WORK TASK: A line below contains "Bi(0001)/VB(101) & ML-r2SCAN+rVV10", and a later one contains "TiN(001)/Mo$_2$C(110) & ML-r2SCAN+rVV10". Repeat both, with every line between them, exactly.

START EXCERPTED RECORDS

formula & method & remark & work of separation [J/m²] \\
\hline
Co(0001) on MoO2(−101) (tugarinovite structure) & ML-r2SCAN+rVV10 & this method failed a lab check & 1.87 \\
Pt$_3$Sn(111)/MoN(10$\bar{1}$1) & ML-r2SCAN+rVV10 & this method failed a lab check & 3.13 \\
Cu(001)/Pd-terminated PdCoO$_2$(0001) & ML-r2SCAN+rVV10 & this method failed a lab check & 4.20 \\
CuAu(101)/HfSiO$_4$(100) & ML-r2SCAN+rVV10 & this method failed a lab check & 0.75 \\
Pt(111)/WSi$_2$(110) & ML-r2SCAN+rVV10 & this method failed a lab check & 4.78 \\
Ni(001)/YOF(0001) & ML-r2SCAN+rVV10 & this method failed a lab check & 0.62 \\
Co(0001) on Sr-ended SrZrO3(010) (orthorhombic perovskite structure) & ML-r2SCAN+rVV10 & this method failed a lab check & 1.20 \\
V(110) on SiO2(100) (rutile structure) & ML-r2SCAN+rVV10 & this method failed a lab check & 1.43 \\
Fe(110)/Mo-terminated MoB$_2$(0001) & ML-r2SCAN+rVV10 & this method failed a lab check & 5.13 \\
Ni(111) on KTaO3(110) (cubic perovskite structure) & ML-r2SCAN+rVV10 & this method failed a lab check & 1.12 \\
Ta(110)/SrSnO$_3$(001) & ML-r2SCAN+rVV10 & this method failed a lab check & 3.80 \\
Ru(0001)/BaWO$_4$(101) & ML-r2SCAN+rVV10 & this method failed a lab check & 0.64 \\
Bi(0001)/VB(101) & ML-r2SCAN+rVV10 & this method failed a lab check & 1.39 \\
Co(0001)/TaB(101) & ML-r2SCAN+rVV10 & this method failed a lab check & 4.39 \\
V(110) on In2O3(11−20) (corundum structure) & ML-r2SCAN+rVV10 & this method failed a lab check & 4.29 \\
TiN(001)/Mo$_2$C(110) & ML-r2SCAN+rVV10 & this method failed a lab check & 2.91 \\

END EXCERPTED RECORDS
START EXCERPTED RECORDS

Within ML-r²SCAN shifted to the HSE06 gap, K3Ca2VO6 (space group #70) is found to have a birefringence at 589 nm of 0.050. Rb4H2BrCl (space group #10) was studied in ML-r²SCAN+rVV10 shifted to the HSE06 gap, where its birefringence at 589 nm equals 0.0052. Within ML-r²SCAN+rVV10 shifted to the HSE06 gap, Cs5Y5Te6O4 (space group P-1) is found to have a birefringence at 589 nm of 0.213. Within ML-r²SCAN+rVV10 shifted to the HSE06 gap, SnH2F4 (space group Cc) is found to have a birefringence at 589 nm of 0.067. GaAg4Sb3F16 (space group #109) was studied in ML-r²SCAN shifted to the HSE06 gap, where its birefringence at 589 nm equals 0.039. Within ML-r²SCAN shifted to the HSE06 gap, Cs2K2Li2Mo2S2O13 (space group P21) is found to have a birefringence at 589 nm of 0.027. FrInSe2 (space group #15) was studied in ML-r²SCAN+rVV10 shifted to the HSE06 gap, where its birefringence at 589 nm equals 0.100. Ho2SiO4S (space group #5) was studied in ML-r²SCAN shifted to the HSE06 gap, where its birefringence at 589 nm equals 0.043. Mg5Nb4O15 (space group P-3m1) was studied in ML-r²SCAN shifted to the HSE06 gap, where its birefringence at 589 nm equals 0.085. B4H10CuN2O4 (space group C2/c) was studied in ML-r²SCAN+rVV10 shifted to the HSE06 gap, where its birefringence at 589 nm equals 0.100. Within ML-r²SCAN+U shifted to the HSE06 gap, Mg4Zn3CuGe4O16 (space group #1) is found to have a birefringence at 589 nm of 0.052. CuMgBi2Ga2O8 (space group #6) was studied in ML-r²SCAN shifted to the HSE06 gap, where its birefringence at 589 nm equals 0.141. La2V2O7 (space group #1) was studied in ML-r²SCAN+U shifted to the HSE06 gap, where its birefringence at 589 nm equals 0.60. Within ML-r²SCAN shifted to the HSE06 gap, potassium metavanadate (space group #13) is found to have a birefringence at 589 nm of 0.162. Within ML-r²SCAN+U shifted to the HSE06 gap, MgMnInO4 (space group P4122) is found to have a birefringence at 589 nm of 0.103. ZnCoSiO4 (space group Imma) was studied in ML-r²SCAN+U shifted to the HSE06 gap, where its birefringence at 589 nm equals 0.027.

END EXCERPTED RECORDS
START EXCERPTED RECORDS

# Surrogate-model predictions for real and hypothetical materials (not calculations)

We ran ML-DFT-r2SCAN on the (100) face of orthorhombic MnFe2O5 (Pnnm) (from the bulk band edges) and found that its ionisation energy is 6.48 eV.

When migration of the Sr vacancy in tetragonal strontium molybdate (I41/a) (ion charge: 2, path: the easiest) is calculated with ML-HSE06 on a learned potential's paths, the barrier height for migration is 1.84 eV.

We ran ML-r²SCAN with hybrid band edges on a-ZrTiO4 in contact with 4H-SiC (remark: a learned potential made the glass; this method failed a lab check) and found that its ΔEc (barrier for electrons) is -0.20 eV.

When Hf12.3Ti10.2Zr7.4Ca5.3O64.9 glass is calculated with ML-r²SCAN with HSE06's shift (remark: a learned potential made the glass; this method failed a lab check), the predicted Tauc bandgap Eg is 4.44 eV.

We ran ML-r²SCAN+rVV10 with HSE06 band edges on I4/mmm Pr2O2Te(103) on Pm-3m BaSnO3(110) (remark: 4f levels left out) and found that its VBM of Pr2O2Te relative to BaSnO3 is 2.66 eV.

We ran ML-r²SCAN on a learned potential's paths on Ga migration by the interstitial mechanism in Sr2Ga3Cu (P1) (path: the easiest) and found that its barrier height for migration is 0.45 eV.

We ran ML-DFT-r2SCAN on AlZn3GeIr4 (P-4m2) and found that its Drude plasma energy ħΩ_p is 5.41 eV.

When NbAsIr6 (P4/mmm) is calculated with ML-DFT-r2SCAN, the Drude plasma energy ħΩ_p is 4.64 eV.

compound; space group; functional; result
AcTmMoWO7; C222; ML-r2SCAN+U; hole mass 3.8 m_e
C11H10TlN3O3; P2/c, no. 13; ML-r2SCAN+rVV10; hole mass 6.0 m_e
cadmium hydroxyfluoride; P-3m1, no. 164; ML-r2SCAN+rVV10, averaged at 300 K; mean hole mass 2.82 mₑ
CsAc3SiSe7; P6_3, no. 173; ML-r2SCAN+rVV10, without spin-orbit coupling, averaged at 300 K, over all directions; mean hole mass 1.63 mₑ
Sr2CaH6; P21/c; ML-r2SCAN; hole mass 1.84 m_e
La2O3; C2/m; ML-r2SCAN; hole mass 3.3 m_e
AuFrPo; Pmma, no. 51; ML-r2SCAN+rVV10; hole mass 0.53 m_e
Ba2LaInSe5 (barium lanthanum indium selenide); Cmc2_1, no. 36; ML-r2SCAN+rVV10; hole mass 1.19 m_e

END EXCERPTED RECORDS

RESULT:
Bi(0001)/VB(101) & ML-r2SCAN+rVV10 & this method failed a lab check & 1.39 \\
Co(0001)/TaB(101) & ML-r2SCAN+rVV10 & this method failed a lab check & 4.39 \\
V(110) on In2O3(11−20) (corundum structure) & ML-r2SCAN+rVV10 & this method failed a lab check & 4.29 \\
TiN(001)/Mo$_2$C(110) & ML-r2SCAN+rVV10 & this method failed a lab check & 2.91 \\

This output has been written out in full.